*Work instructions:*
One part of the entries below is wanted: the lines from the one containing "SevenNet-0 (machine-learned potential) run on LuAgTe2" through the one containing "revPBE run on". Write those out exactly and nothing else.

(Data items)
Computed values

GFN1-xTB (tight binding) run on SnSi2N4 [P2_1/m, No. 11] (remark: doubtful: this method may have relaxed the cell to another structure than the given one) finished: average volume per atom = 12.2 Å3/atom
DFT-PBEsol run on lutetium orthotantalate [Cmmm, No. 65], on the lattice of ScTaO4 finished: average distance from each atom to its closest neighbor = 1.978 Å, ⟨d⟩ from the Lu site to its 6 NNs = 2.120 Å
SevenNet-0 (machine-learned potential) run on LuAgTe2 [I4/mcm, No. 140] finished: formation energy from the elements = -0.57 eV/atom
revPBE run on CrSeO4 [C2/c, No. 15] finished: maximum spin magnetic moment on a single atom = 3.633 Bohr magnetons
DFT-PBE run on Pt5InP [P4/mmm, No. 123] finished: formation energy from the elements = -0.44 eV/atom
TPSS run on La2RuAlO6 [P4/mmm, No. 123], at 12 GPa finished: theoretical VBM–CBM gap = 0.00 eV
EAM (force field) run on Fe5Co2PtNi2 [P4/mmm, No. 123] (remark: doubtful: it relaxed to a cell whose proportions differ from the given one's by over 8%; without LO-TO splitting) finished: highest phonon wavenumber at q = 0 (without LO–TO splitting) = 282 cm-1
DFT-PBEsol run on AuCu3Sn4 [C2/m, No. 12], -0.8% biaxial strain in the (001) plane finished: distance from copper to the furthest atom in its first coordination sphere = 2.771 Å, out-of-plane strain normal to (001) = 0.752 %
DFT-PBEsol run on Ta2ReMoP4 [Pmm2, No. 25] finished: average volume per atom = 14.7 Å3/atom
SevenNet-0 (machine-learned potential) run on Al3B5C [Amm2] (remark: without LO-TO splitting) finished: highest phonon wavenumber at q = 0 (without LO–TO splitting) = 1044 cm-1
PBE+D3(BJ) run on Ge3Sb4 [P6_3/m, No. 176] finished: average volume per atom = 32.6 Å3/atom
DFT (r2SCAN) run on molybdenum monophosphide [Cmcm, No. 63] finished: density of states within about 0.2 eV of the Fermi energy = 0.568 states/eV per atom, average band velocity magnitude at EF = 5.335 10⁵ m/s
HSE06@PBE run on sinoite (disilicon dinitride oxide), +3.6% biaxial strain in the (010) plane finished: theoretical minimum direct band gap = 5.814 eV
DFT-PBE run on NaLiLa2Se4 [P4/mmm, No. 123] finished: CBM effective mass = 0.44 m₀
DFT-PBEsol run on zinc silicon nitride [P3m1, No. 156] finished: bulk modulus = 184 GPa
TPSS run on NbMo [R-3m, No. 166] finished: density of states within about 0.2 eV of the Fermi energy = 0.878 states/eV per atom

*Solution to this problem:*
SevenNet-0 (machine-learned potential) run on LuAgTe2 [I4/mcm, No. 140] finished: formation energy from the elements = -0.57 eV/atom
revPBE run on CrSeO4 [C2/c, No. 15] finished: maximum spin magnetic moment on a single atom = 3.633 Bohr magnetons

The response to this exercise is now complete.